Exercise aim -> The result should be an exact copy of the lines from the one with "With r²SCAN, we obtain for tetragonal" through the last line of the data below, both included.

Information provided ->
First-principles data

With r²SCAN, harmonic, we obtain for hexagonal La3Si8Th [No. 191] a min. optical phonon freq. at Γ (DFT-r2SCAN, neg. if imag.) of 83 cm⁻¹, a maximum Γ-point phonon frequency ω_max (r²SCAN, no non-analytic term correction) of 396 cm⁻¹, a min. cell-doubling phonon freq. (r2SCAN, imaginary as negative) of 49 cm⁻¹, a r2SCAN most negative phonon frequency (0 if no imaginary modes) of 0 cm⁻¹, an ω_max (r2SCAN) of 403 cm⁻¹ and a first moment of the normalized r2SCAN phonon density of states of 195 cm⁻¹.

Calculations on monoclinic S2Te7 [No. 5] with r²SCAN+rVV10 yield an E_f of 0.02 eV atom⁻¹.

With r²SCAN+D4, we obtain for rhombohedral CHf2 [No. 166] a total magnetic moment per atom of 0.00 μB/atom.

Calculations on monoclinic PbSc2Se4 [No. 10] with HSE yield a volume per atom of 26.8 Å³/atom.

Calculations on cubic Al2NPtZr3 [No. 227] with GGA-PBEsol yield a volume per atom of 15.7 Å³/atom.

With r²SCAN, we obtain for tetragonal Co3Ga16Y4 [No. 123] a modulus of rigidity of 65 GPa and a Young's modulus of elasticity of 160 GPa.

With r²SCAN, we obtain for CeMgSbN [P4/nmm] a modulus of rigidity of 36 GPa and a Young's modulus of elasticity of 90 GPa.

With r²SCAN+rVV10, we obtain for triclinic Cl5Ga3O (0 0 1) [No. 2] a surface energy γ of 0.11 J/m^2.

Calculations on cubic Ge4LaO12Sr3 [No. 229] with r²SCAN yield a difference in %R between polarizations (λ = 633 nm) of 0 points, an imaginary part of the interband dielectric function averaged over 800–2500 nm of 0.0, a ⟨σ_abs⟩/V over the 700–1350 nm band for a small sphere in H₂O of 35.8 μm² per μm³ and a ⟨σ_abs⟩/V over the 400–700 nm band for a small sphere in H₂O of 1.3 μm² per μm³.

Calculations on orthorhombic CsIn2P3Zn [No. 40] (temperature: 300) with Boltzmann equation in PET-MAD, on a structure that the potential relaxed and DFT didn't yield a MLIP-BTE ⟨κ_lat⟩ at 300 K of 5.14 W/mK, a lattice contribution to the thermal conductivity at 300 K, maximum over all directions (Boltzmann transport, machine-learnt potential) of 6.07 W/mK, a smallest principal value of the MLIP-based BTE lattice thermal conductivity tensor at 300 K of 4.54 W/mK, a κph anisotropy ratio (max/min, 300 K, MLFF + BTE) of 1.34, an isotropic average of κl at 300 K in the absence of isotopic disorder (MLFF-based Boltzmann transport calculation) of 5.17 W/mK and a phonon ⟨Γ/ω⟩ at 300 K (MLIP, BTE) of 1.35 %.

Calculations on trigonal Cd4S3Te [No. 156] with r²SCAN yield a mass per unit volume of 5.07 g/cc, an energy relative to competing phases of 38 meV atom⁻¹ and an E_coh of 2.63 eV atom⁻¹.

Calculations on monoclinic Au5BiNi2O12 [No. 8] with r²SCAN+U yield a modulus of rigidity of 21 GPa and a Young's modulus of elasticity of 56 GPa.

Answer box ->
With r²SCAN, we obtain for tetragonal Co3Ga16Y4 [No. 123] a modulus of rigidity of 65 GPa and a Young's modulus of elasticity of 160 GPa.

With r²SCAN, we obtain for CeMgSbN [P4/nmm] a modulus of rigidity of 36 GPa and a Young's modulus of elasticity of 90 GPa.

With r²SCAN+rVV10, we obtain for triclinic Cl5Ga3O (0 0 1) [No. 2] a surface energy γ of 0.11 J/m^2.

Calculations on cubic Ge4LaO12Sr3 [No. 229] with r²SCAN yield a difference in %R between polarizations (λ = 633 nm) of 0 points, an imaginary part of the interband dielectric function averaged over 800–2500 nm of 0.0, a ⟨σ_abs⟩/V over the 700–1350 nm band for a small sphere in H₂O of 35.8 μm² per μm³ and a ⟨σ_abs⟩/V over the 400–700 nm band for a small sphere in H₂O of 1.3 μm² per μm³.

Calculations on orthorhombic CsIn2P3Zn [No. 40] (temperature: 300) with Boltzmann equation in PET-MAD, on a structure that the potential relaxed and DFT didn't yield a MLIP-BTE ⟨κ_lat⟩ at 300 K of 5.14 W/mK, a lattice contribution to the thermal conductivity at 300 K, maximum over all directions (Boltzmann transport, machine-learnt potential) of 6.07 W/mK, a smallest principal value of the MLIP-based BTE lattice thermal conductivity tensor at 300 K of 4.54 W/mK, a κph anisotropy ratio (max/min, 300 K, MLFF + BTE) of 1.34, an isotropic average of κl at 300 K in the absence of isotopic disorder (MLFF-based Boltzmann transport calculation) of 5.17 W/mK and a phonon ⟨Γ/ω⟩ at 300 K (MLIP, BTE) of 1.35 %.

Calculations on trigonal Cd4S3Te [No. 156] with r²SCAN yield a mass per unit volume of 5.07 g/cc, an energy relative to competing phases of 38 meV atom⁻¹ and an E_coh of 2.63 eV atom⁻¹.

Calculations on monoclinic Au5BiNi2O12 [No. 8] with r²SCAN+U yield a modulus of rigidity of 21 GPa and a Young's modulus of elasticity of 56 GPa.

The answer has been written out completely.